Between the line containing "r²SCAN gives N" and the line containing "r²SCAN predicts that BeSiP2" lies a run of lines; give that run again exactly, with both of those lines, and nothing else from the entries below.

=== RECORDS FOR THE TASK ===
-- Opening Marker --
{"formula": "Ga7P6As", "sg": "R3m, no. 160", "xc": "LDA", "volume [Å³ per atom]": 20.1}
{"formula": "CaFe2Se4", "sg": "I41/amd", "xc": "MACE-MPA-0 (machine-learned potential)", "remark": "doubtful: it relaxed to a cell whose proportions differ from the given one's by over 8%", "volume [Å³ per atom]": 22.2}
First-principles data

## m-hafnia, Sn substitutional on Hf adjacent to N at an interstitial site, charge +3
r²SCAN results
atoms-in-molecules (AIM) charge of one hafnium atom 3.7 Å from the defect's center: 2.64 e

Calculated properties

HSE gives MgTl2SiSe4 (space group I-42m) a calculated widest DOS gap near the Fermi level EF of 1.212 eV and a calculated occupied-unoccupied gap of 1.212 eV.

BEEF-vdW gives A15 Fe (space group Pm-3n) a magnetization M of 2.46 μB/atom. Experiment gives Fe (bcc, Im-3m) a saturation moment per atom of 2.18 μB (derived from saturation magnetisation).

r2SCAN+SOC predicts that NbRhPtPd (space group I-4m2) has a formation energy from the elements of -0.57 eV atom⁻¹.

LDA predicts that a (110)-oriented surface of Ti5Mo (space group P-1) (thickness t = 10.5 Å) has a workfunction of 3.46 eV.

GGA-PBEsol predicts that ZrNbBi (space group Fmmm) has a calculated energy band gap of 0.00 eV.

r²SCAN predicts that an Al-for-Ga substitution in Ti4GaN2 (space group Cmcm) (substituted fraction x = 1/6) has a mean density of states in a window of roughly ±0.4 eV centred on EF of 0.450 states/eV per atom.

GGA-PBEsol predicts that a Cd-for-Mg substitution in Mg2In9Ga (space group P4/mmm) (substituted fraction x = 1/4) has a substitutional energy of 0.38 eV.

r²SCAN gives Hf3Zr4TiN8 (space group R-3m) a mean density of states in a window of roughly ±0.4 eV centred on EF of 0.332 states/eV per atom.

r2SCAN+D3(BJ)-ATM gives a (10-11)-oriented surface of Ba3Sr2In4 (space group P-3m1) (thickness t = 18.4 Å) a workfunction of 2.27 eV.

GGA-PBEsol gives TaSnSe2 (space group P6_3/mmc) a formation energy from the elements of -0.67 eV atom⁻¹.

GGA-PBEsol predicts that a neutral F vacancy in ZrVO4F (space group C2/m) (28-atom supercell, referenced to the pure elements) has a defect formation energy of 3.97 eV.

GGA-PBEsol gives a Na-for-Hf substitution in zircon-type hafnium silicate (x_Na = 25%) a net μ_spin per cell of 3 μ_B and a largest atomic spin magnetic moment of 0.394 μ_B.

PBEsol+SOC gives B2 uranium antimonide a magnetization M of 1.28 μB/atom.

GGA-PBEsol predicts that a (100)-oriented surface of BaYBi (space group I4/mmm) (thickness t = 9.8 Å) has a workfunction of 2.88 eV.

r²SCAN gives N substituting for C in Ni3AuC (space group Pm-3m) (1 in 7) a lattice parameter along the a axis of 3.809 angstrom, an average distance from the dopant site to its 6 nearest neighbors of 1.918 angstrom and a change in average atomic volume of -0.077 %.

r²SCAN predicts that Sb substituting for Te (site 2 of 2) in Cd7S2Se3Te2 (space group Cm) (1 in 6) has a substitutional energy of 1.61 eV.

GGA-PBEsol gives Mo substituting for Fe in Nb2V3Fe (space group R-3m) (1 in 4) a mean density of states in a window of roughly ±0.4 eV centred on EF of 0.920 states/eV per atom.

SevenNet-0 (machine-learned potential) predicts that a neutral Pt vacancy (site 3 of 5) in Ti3MnPt12 (space group P4/mmm) (32-atom cell, from the pure elements) has a defect formation energy of 1.23 eV.

r2SCAN+D3(BJ) gives a Te-for-Se substitution in Zr2S3Se (space group C2/m) (substituted fraction x = 1/6) a lattice parameter along the a axis of 15.99 angstrom, a length of lattice vector b of 3.716 angstrom, a c of 12.56 angstrom, an average distance from the dopant site to its 3 nearest neighbors of 2.896 angstrom and a change in average atomic volume of 1.469 %.

GGA-PBEsol gives a (111)-oriented surface of Ni6Zn2C (space group Fm-3m) (thickness t = 4.2 Å) a workfunction of 5.20 eV.

HSE gives a Sb-for-Pt substitution in Tl2PtCl4Br2 (space group I4/mmm) (substituted fraction x = 1/4) a calculated widest DOS gap near the Fermi level EF of 1.061 eV, a calculated occupied-unoccupied gap of 0.701 eV, a net μ_spin per cell of 1 μ_B and a largest atomic spin magnetic moment of 0.196 μ_B.

AM05 gives Ta3MoC2 (space group P3m1) a mean density of states in a window of roughly ±0.4 eV centred on EF of 0.341 states/eV per atom.

HISS predicts that the (110) surface of NaCuC2 (space group P4/mmm) (13.1 Å film) has a calculated lowest direct bandgap of 2.759 eV.

rVV10 predicts that a 2D sheet of Mg2SeI2 (space group P-3m1) (N = 3 layers) has an energy of cleavage of 0.29 J/m2.

r²SCAN predicts that BeSiP2 (space group Pmn2_1) has a formation energy from the elements of -0.38 eV atom⁻¹.

TASK predicts that an Au-for-Cu substitution (site 1 of 2) in La3Cu2BiO8 (space group P4mm) (substituted fraction x = 1/4) has a mean density of states in a window of roughly ±0.4 eV centred on EF of 0.101 states/eV per atom, a net μ_spin per cell of 0.395 μ_B and a largest atomic spin magnetic moment of 0.133 μ_B.

HSEsol+SOC predicts that a (001)-oriented surface of InGaTe3 (space group P2_1/c) (thickness t = 11.0 Å) has a calculated energy band gap of 1.30 eV.

r²SCAN gives a (001)-oriented surface of Sr3ZnIn (space group Cmcm) (thickness t = 8.5 Å) a ⟨dNN⟩ of 3.382 angstrom, a separation of the film's two opposite outermost atomic planes of 5.777 angstrom and a minimum distance between any two atoms of 3.251 angstrom.

HSE predicts that the (100) surface of Ti2Ni2Sn (space group P42/mnm) (6.7 Å film) has a mean density of states in a window of roughly ±0.2 eV centred on EF of 0.519 states/eV per atom.

PET-OMAD-S (machine-learned potential) gives Cd3Hg2Se2Te3 (space group Cm) a formation energy from the elements of -0.32 eV atom⁻¹.

HSE gives BaMg2AgGa (space group I4mm) a mean density of states in a window of roughly ±0.4 eV centred on EF of 0.505 states/eV per atom.

GGA-PBEsol gives Ti4Rh4AsP3 (space group P-43m) a G_VRH of 63.49 GPa, a polycrystalline Young's modulus (Hill) of 170.9 GPa, a highest Gamma-point phonon wavenumber of the calculated cell of 346.0 cm⁻¹, an enthalpy of mixing ΔH_mix from the F-43m end members TiRhAs and TiRhP of 4.051 meV atom⁻¹, a VRH Poisson's ratio of 0.346 and a longitudinal sound velocity vl (polycrystalline) of 6.287 km/s.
-- Closing Marker --
=== ANSWER SPACE ===
r²SCAN gives N substituting for C in Ni3AuC (space group Pm-3m) (1 in 7) a lattice parameter along the a axis of 3.809 angstrom, an average distance from the dopant site to its 6 nearest neighbors of 1.918 angstrom and a change in average atomic volume of -0.077 %.

r²SCAN predicts that Sb substituting for Te (site 2 of 2) in Cd7S2Se3Te2 (space group Cm) (1 in 6) has a substitutional energy of 1.61 eV.

GGA-PBEsol gives Mo substituting for Fe in Nb2V3Fe (space group R-3m) (1 in 4) a mean density of states in a window of roughly ±0.4 eV centred on EF of 0.920 states/eV per atom.

SevenNet-0 (machine-learned potential) predicts that a neutral Pt vacancy (site 3 of 5) in Ti3MnPt12 (space group P4/mmm) (32-atom cell, from the pure elements) has a defect formation energy of 1.23 eV.

r2SCAN+D3(BJ) gives a Te-for-Se substitution in Zr2S3Se (space group C2/m) (substituted fraction x = 1/6) a lattice parameter along the a axis of 15.99 angstrom, a length of lattice vector b of 3.716 angstrom, a c of 12.56 angstrom, an average distance from the dopant site to its 3 nearest neighbors of 2.896 angstrom and a change in average atomic volume of 1.469 %.

GGA-PBEsol gives a (111)-oriented surface of Ni6Zn2C (space group Fm-3m) (thickness t = 4.2 Å) a workfunction of 5.20 eV.

HSE gives a Sb-for-Pt substitution in Tl2PtCl4Br2 (space group I4/mmm) (substituted fraction x = 1/4) a calculated widest DOS gap near the Fermi level EF of 1.061 eV, a calculated occupied-unoccupied gap of 0.701 eV, a net μ_spin per cell of 1 μ_B and a largest atomic spin magnetic moment of 0.196 μ_B.

AM05 gives Ta3MoC2 (space group P3m1) a mean density of states in a window of roughly ±0.4 eV centred on EF of 0.341 states/eV per atom.

HISS predicts that the (110) surface of NaCuC2 (space group P4/mmm) (13.1 Å film) has a calculated lowest direct bandgap of 2.759 eV.

rVV10 predicts that a 2D sheet of Mg2SeI2 (space group P-3m1) (N = 3 layers) has an energy of cleavage of 0.29 J/m2.

r²SCAN predicts that BeSiP2 (space group Pmn2_1) has a formation energy from the elements of -0.38 eV atom⁻¹.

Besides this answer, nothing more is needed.